→ Exercise
Look in the material below for the line holding "DFT results". Set it down exactly, with each later line up to and including the line holding "rigid-ion Morse (force".

→ Given data
★ ★ ★ ★

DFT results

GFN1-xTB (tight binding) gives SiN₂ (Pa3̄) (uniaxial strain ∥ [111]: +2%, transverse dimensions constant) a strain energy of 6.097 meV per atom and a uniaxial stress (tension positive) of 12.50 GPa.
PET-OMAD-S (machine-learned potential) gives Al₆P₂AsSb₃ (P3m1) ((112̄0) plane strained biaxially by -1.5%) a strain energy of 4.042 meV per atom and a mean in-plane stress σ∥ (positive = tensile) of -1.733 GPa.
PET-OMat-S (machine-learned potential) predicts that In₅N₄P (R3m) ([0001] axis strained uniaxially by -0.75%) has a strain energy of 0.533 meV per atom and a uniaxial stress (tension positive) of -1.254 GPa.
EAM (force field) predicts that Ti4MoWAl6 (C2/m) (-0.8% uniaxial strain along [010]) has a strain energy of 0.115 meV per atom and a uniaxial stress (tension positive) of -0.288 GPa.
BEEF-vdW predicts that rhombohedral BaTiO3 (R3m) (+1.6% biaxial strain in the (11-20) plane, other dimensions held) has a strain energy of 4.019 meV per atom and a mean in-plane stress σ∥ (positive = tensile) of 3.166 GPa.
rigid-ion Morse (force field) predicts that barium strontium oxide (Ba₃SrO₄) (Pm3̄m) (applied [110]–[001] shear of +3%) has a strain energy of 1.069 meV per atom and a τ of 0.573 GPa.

★ ★ ★ ★

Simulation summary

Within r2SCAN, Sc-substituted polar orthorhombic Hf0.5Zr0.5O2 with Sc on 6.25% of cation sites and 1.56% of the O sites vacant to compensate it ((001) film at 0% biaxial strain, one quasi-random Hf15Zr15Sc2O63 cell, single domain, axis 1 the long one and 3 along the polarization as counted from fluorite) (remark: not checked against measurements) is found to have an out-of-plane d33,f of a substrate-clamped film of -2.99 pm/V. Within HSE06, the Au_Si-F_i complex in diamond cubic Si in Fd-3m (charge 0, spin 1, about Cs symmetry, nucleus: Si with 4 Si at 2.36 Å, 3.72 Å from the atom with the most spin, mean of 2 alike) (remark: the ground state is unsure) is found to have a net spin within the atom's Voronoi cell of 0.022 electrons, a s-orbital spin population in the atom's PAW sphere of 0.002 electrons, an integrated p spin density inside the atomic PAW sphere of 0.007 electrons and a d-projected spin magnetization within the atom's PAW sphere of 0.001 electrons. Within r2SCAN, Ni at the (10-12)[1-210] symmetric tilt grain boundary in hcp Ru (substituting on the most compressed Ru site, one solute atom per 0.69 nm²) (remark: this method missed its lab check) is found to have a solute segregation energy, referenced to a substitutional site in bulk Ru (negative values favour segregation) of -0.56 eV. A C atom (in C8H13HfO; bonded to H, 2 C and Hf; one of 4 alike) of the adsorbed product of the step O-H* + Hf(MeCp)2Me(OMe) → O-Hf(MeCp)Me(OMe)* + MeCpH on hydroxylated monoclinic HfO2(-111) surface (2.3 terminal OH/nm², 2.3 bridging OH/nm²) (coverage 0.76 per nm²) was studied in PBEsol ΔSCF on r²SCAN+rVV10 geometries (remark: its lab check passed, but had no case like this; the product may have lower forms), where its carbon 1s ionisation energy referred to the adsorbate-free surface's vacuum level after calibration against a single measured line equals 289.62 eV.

★ ★ ★ ★

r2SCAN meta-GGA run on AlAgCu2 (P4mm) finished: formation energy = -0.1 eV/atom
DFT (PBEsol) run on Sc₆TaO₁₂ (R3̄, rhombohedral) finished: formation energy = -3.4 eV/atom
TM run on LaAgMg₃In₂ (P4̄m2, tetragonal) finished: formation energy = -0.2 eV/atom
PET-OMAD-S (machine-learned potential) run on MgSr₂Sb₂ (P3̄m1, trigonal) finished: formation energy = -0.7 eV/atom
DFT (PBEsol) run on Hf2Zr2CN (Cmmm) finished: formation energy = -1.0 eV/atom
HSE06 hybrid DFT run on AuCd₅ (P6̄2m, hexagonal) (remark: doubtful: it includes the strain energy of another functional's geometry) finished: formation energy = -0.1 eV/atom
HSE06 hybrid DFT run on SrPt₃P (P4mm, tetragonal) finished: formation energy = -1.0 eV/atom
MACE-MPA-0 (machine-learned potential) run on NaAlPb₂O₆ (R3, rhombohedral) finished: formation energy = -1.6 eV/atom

★ ★ ★ ★

→ Answer to this problem
DFT results

GFN1-xTB (tight binding) gives SiN₂ (Pa3̄) (uniaxial strain ∥ [111]: +2%, transverse dimensions constant) a strain energy of 6.097 meV per atom and a uniaxial stress (tension positive) of 12.50 GPa.
PET-OMAD-S (machine-learned potential) gives Al₆P₂AsSb₃ (P3m1) ((112̄0) plane strained biaxially by -1.5%) a strain energy of 4.042 meV per atom and a mean in-plane stress σ∥ (positive = tensile) of -1.733 GPa.
PET-OMat-S (machine-learned potential) predicts that In₅N₄P (R3m) ([0001] axis strained uniaxially by -0.75%) has a strain energy of 0.533 meV per atom and a uniaxial stress (tension positive) of -1.254 GPa.
EAM (force field) predicts that Ti4MoWAl6 (C2/m) (-0.8% uniaxial strain along [010]) has a strain energy of 0.115 meV per atom and a uniaxial stress (tension positive) of -0.288 GPa.
BEEF-vdW predicts that rhombohedral BaTiO3 (R3m) (+1.6% biaxial strain in the (11-20) plane, other dimensions held) has a strain energy of 4.019 meV per atom and a mean in-plane stress σ∥ (positive = tensile) of 3.166 GPa.
rigid-ion Morse (force field) predicts that barium strontium oxide (Ba₃SrO₄) (Pm3̄m) (applied [110]–[001] shear of +3%) has a strain energy of 1.069 meV per atom and a τ of 0.573 GPa.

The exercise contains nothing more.